What needs to be done
Could you set down exactly the lines of the data below, starting at the one that holds "splitting | 483 |" and ending at the one that holds "splitting | 246 |", both included, and only those?

Source information
Calculated properties

| Compound | Space group | Case | Functional | Remark | ω_max(Γ) [cm-1] |
|---|---|---|---|---|---|
| AgAlS₂ | C2/c, monoclinic | - | DFT (r2SCAN) | without LO-TO splitting | 507 |
| SrGeSn₂O₆ | Imm2, orthorhombic | - | DFT (PBEsol) | without LO-TO splitting | 718 |
| Cu₂In | Fd3̄m, cubic | - | DFT (r2SCAN) | without LO-TO splitting | 295 |
| ordered Hf₀.₅Ti₀.₅Ru | Fm3̄m, cubic | +2.4% (001) biaxial strain | DFT (r2SCAN) | without LO-TO splitting | 240 |
| CuGaW2O6 | R3 | - | DFT (r2SCAN) | without LO-TO splitting | 670 |
| MnRhTe | F4̄3m, cubic | - | DFT (PBEsol) | without LO-TO splitting | 207 |
| TaSn₃S₅Se₃ | Pm, monoclinic | in the VSn₃S₅Se₃ lattice | rVV10 | without LO-TO splitting | 346 |
| MgSiS3 | R-3 | - | HSE06+D3 | without LO-TO splitting | 483 |
| Hg₄ZnSe₄Te | Imm2, orthorhombic | - | Stillinger-Weber (force field) | without LO-TO splitting | 298 |
| TiPt₃In₂ | P4/mmm, tetragonal | - | DFT (PBEsol) | without LO-TO splitting | 246 |
| ordered Cd₀.₅Hg₀.₅Te | Pmm2, orthorhombic | - | DFT (r2SCAN) | without LO-TO splitting | 154 |
| CdI2-type ZrTe₂ | - | under uniaxial strain of +4.5% in the [11̄00] direction, other dimensions fixed | DFT-LDA | without LO-TO splitting | 212 |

When NiSi2 (space group Fm-3m) (-4.5% axial strain along [001] at fixed cross-section) is calculated with PBEsol, the lowest Γ-point phonon frequency excluding acoustic modes (imaginary reported as negative) is 334.1 1/cm. When HfN4Ti3 (space group C2/m) (+1.2% (100) biaxial strain) is calculated with PBEsol, the d_max from Hf to its first coordination shell is 2.274 angstrom and the out-of-plane strain normal to (100) is -0.856 %. When Co2GeSi (space group Pmn21) is calculated with PBEsol, the DOS near E_F (about ±0.2 eV) is 0.609 states/eV per atom, the spin polarization P close to the Fermi level is -22.46 % and the largest single-site spin moment (m_max) is 0.289 Bohr magnetons. We ran PBEsol on cuprite Cu2O (remark: doubtful) and found that its incompressibility is 130 GPa. Experimentally, it has a bulk modulus of 105 GPa. We ran PET-OMat-S (machine-learned potential) on N8Sn3Zr3 (space group R3) (remark: without LO-TO splitting) and found that its highest-frequency Γ mode without LO–TO splitting is 741 1/cm. We ran PBE on AlInPSb (space group Pmm2) and found that its atomic volume is 27.8 Å3/atom. We ran PBEsol on NbO4Y (space group Cmmm) (at a pressure of 4.5 GPa) and found that its d_max from O to its first coordination shell is 2.035 angstrom and its volume change is -2.379 %. When HfN4Sc3 (space group Pm-3m) is calculated with PBE, the lowest Γ-point phonon frequency excluding acoustic modes (imaginary reported as negative) is 191.8 1/cm.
Calculated properties

PBE gives a 2D sheet of NbTe₂ a work function φ of 5.02 eV.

Response for this exercise
| MgSiS3 | R-3 | - | HSE06+D3 | without LO-TO splitting | 483 |
| Hg₄ZnSe₄Te | Imm2, orthorhombic | - | Stillinger-Weber (force field) | without LO-TO splitting | 298 |
| TiPt₃In₂ | P4/mmm, tetragonal | - | DFT (PBEsol) | without LO-TO splitting | 246 |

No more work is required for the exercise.